WORK REQUEST:
Write out the stretch of lines below that begins at the line with "Within r2SCAN, monoclinic" and ends at the line with "monoclinic ZrIr₃Ge₂Si₂ [Pm]", including both, exactly as given and nothing more.

SUPPLIED MATERIAL:
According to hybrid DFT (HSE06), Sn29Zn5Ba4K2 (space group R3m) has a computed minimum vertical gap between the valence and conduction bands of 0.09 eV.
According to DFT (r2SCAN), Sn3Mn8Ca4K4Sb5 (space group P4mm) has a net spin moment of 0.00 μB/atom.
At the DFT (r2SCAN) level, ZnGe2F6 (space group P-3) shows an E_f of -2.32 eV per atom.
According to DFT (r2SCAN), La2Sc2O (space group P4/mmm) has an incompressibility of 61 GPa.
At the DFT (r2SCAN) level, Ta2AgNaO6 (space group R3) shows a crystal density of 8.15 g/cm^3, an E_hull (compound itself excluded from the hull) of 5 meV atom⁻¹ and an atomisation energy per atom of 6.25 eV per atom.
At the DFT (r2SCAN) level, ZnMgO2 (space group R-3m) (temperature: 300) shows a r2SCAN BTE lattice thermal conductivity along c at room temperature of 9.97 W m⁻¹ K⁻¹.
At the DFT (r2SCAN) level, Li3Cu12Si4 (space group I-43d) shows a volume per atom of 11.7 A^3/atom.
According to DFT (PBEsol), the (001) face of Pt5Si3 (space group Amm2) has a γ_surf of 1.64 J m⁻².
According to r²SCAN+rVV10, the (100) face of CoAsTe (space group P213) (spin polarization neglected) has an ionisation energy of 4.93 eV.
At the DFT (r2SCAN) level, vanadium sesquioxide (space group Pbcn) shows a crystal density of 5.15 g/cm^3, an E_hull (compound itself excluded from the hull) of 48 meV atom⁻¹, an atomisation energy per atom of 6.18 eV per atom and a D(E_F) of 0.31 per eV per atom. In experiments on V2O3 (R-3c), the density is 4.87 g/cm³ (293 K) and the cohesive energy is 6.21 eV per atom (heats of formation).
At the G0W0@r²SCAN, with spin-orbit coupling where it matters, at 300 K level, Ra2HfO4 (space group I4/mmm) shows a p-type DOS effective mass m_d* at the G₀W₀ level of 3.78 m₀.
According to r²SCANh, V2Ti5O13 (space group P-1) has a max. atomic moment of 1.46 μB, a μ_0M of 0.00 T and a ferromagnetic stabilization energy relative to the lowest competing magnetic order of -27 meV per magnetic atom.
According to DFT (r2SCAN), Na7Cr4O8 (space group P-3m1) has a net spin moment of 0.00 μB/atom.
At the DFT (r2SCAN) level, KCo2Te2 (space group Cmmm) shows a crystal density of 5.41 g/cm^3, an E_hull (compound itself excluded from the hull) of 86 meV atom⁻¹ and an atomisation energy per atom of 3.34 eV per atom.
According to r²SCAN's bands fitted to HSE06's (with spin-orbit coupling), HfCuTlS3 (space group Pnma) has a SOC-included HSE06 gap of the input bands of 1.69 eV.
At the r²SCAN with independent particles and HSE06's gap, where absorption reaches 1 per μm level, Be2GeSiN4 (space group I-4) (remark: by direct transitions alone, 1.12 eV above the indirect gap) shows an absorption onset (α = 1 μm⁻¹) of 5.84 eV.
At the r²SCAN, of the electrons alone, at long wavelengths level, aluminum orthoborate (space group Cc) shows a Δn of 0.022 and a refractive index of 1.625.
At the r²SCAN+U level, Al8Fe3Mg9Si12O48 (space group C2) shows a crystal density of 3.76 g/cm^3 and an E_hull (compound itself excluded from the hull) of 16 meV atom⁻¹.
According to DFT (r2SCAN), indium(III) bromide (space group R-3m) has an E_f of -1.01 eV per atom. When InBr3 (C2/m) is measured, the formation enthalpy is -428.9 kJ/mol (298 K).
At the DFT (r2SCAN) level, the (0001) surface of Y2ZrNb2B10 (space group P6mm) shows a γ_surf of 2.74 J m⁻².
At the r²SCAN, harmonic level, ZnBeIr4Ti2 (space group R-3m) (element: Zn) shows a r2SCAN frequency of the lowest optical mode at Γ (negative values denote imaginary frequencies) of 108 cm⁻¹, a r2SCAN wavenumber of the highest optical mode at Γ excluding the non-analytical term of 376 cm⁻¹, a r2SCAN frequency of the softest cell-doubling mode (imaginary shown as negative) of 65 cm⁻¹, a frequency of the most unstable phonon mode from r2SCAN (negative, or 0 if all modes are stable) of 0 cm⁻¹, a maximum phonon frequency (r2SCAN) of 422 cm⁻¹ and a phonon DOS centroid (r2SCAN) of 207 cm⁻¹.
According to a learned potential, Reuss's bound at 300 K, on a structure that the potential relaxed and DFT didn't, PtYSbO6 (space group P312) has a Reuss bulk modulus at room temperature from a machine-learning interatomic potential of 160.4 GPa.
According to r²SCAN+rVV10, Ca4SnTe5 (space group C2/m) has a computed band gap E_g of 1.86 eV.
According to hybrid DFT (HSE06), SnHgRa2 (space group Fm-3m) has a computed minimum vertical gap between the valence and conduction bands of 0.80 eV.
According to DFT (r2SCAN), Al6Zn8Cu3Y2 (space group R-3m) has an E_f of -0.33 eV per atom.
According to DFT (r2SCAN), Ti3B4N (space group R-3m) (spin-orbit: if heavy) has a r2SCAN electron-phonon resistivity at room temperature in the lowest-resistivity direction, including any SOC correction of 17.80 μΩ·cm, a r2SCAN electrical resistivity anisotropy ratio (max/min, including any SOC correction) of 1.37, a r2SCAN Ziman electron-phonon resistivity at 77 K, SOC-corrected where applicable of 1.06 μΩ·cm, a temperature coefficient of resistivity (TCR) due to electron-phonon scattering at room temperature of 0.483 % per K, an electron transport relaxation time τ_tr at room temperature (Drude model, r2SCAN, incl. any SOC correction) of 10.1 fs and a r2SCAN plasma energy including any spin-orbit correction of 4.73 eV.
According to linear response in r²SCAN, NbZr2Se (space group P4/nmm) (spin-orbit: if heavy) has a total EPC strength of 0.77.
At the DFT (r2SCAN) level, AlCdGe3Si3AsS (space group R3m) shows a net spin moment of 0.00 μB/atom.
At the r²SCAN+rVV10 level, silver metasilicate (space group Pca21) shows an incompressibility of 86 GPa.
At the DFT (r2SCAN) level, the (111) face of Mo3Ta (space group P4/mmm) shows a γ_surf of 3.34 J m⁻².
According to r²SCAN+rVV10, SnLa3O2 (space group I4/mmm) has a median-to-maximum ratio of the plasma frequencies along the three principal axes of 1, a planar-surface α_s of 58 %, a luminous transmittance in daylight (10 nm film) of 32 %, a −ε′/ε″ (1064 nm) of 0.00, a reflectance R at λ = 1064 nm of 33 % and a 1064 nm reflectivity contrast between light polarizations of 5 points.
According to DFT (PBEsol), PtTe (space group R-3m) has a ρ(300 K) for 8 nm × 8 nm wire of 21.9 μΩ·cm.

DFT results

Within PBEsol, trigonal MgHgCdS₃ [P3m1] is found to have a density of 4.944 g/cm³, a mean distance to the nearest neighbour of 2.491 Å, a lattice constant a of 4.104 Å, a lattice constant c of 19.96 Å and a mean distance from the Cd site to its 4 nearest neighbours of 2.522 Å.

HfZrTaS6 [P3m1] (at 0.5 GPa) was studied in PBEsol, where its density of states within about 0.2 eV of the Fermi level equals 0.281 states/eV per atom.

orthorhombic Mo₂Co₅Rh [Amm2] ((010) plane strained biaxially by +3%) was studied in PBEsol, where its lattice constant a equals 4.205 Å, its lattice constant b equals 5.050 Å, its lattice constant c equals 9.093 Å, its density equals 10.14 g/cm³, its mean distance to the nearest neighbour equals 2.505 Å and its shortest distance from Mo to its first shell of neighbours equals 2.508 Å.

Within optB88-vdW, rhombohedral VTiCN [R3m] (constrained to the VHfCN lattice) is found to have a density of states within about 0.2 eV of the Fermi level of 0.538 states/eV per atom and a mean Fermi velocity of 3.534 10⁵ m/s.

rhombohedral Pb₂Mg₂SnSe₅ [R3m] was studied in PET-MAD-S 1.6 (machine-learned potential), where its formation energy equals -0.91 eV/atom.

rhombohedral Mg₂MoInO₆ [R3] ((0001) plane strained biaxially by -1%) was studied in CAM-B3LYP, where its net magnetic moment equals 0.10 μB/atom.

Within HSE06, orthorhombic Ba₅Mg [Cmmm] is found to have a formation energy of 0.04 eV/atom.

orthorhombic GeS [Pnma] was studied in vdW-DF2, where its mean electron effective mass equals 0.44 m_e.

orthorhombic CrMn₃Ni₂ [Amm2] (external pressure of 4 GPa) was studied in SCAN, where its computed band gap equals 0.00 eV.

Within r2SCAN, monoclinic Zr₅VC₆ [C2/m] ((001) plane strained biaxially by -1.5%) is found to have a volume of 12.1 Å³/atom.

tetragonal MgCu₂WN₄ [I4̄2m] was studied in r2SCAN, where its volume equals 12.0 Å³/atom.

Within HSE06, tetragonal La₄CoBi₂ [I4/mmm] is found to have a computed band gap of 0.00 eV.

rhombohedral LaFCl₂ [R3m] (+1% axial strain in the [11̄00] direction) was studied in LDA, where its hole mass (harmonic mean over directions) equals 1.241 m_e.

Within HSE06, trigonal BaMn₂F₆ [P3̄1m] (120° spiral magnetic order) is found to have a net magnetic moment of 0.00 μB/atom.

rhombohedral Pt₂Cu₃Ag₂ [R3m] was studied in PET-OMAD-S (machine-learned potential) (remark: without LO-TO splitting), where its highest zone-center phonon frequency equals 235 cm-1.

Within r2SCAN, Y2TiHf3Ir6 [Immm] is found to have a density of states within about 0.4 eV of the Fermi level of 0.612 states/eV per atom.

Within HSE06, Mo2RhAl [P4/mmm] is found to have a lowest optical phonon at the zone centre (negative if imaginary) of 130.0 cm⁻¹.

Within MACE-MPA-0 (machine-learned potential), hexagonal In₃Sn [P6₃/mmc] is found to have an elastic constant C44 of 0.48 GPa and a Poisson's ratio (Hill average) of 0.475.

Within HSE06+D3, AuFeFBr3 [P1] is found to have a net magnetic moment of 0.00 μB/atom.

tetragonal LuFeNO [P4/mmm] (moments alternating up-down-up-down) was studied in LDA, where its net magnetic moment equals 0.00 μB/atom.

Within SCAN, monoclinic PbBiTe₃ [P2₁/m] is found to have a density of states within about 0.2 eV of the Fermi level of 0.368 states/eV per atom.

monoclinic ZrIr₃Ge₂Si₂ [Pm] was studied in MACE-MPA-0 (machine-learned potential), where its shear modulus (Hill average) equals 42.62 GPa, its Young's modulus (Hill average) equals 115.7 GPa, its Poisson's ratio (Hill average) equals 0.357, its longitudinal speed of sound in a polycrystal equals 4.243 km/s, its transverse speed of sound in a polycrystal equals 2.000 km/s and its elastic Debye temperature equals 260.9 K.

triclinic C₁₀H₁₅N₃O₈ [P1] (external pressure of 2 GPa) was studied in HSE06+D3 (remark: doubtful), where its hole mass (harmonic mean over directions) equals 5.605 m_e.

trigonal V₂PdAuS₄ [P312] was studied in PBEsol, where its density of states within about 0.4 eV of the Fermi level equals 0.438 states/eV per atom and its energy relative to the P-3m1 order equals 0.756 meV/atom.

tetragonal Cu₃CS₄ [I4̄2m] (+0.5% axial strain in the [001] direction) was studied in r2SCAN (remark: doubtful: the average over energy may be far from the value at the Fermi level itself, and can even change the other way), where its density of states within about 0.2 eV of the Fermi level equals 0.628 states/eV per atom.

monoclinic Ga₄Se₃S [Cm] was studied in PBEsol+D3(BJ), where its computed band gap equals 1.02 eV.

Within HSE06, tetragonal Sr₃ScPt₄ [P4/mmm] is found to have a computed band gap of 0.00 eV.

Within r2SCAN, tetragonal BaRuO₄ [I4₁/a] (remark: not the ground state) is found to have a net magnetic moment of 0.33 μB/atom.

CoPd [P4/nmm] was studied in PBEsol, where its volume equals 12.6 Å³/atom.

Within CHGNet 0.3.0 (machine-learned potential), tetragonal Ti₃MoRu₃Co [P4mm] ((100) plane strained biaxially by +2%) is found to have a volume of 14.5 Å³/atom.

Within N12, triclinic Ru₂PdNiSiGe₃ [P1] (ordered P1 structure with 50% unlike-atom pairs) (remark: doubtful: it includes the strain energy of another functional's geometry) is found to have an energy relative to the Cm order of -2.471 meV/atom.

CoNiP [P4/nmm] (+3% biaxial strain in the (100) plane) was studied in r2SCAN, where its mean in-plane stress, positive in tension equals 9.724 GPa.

REPLY:
Within r2SCAN, monoclinic Zr₅VC₆ [C2/m] ((001) plane strained biaxially by -1.5%) is found to have a volume of 12.1 Å³/atom.

tetragonal MgCu₂WN₄ [I4̄2m] was studied in r2SCAN, where its volume equals 12.0 Å³/atom.

Within HSE06, tetragonal La₄CoBi₂ [I4/mmm] is found to have a computed band gap of 0.00 eV.

rhombohedral LaFCl₂ [R3m] (+1% axial strain in the [11̄00] direction) was studied in LDA, where its hole mass (harmonic mean over directions) equals 1.241 m_e.

Within HSE06, trigonal BaMn₂F₆ [P3̄1m] (120° spiral magnetic order) is found to have a net magnetic moment of 0.00 μB/atom.

rhombohedral Pt₂Cu₃Ag₂ [R3m] was studied in PET-OMAD-S (machine-learned potential) (remark: without LO-TO splitting), where its highest zone-center phonon frequency equals 235 cm-1.

Within r2SCAN, Y2TiHf3Ir6 [Immm] is found to have a density of states within about 0.4 eV of the Fermi level of 0.612 states/eV per atom.

Within HSE06, Mo2RhAl [P4/mmm] is found to have a lowest optical phonon at the zone centre (negative if imaginary) of 130.0 cm⁻¹.

Within MACE-MPA-0 (machine-learned potential), hexagonal In₃Sn [P6₃/mmc] is found to have an elastic constant C44 of 0.48 GPa and a Poisson's ratio (Hill average) of 0.475.

Within HSE06+D3, AuFeFBr3 [P1] is found to have a net magnetic moment of 0.00 μB/atom.

tetragonal LuFeNO [P4/mmm] (moments alternating up-down-up-down) was studied in LDA, where its net magnetic moment equals 0.00 μB/atom.

Within SCAN, monoclinic PbBiTe₃ [P2₁/m] is found to have a density of states within about 0.2 eV of the Fermi level of 0.368 states/eV per atom.

monoclinic ZrIr₃Ge₂Si₂ [Pm] was studied in MACE-MPA-0 (machine-learned potential), where its shear modulus (Hill average) equals 42.62 GPa, its Young's modulus (Hill average) equals 115.7 GPa, its Poisson's ratio (Hill average) equals 0.357, its longitudinal speed of sound in a polycrystal equals 4.243 km/s, its transverse speed of sound in a polycrystal equals 2.000 km/s and its elastic Debye temperature equals 260.9 K.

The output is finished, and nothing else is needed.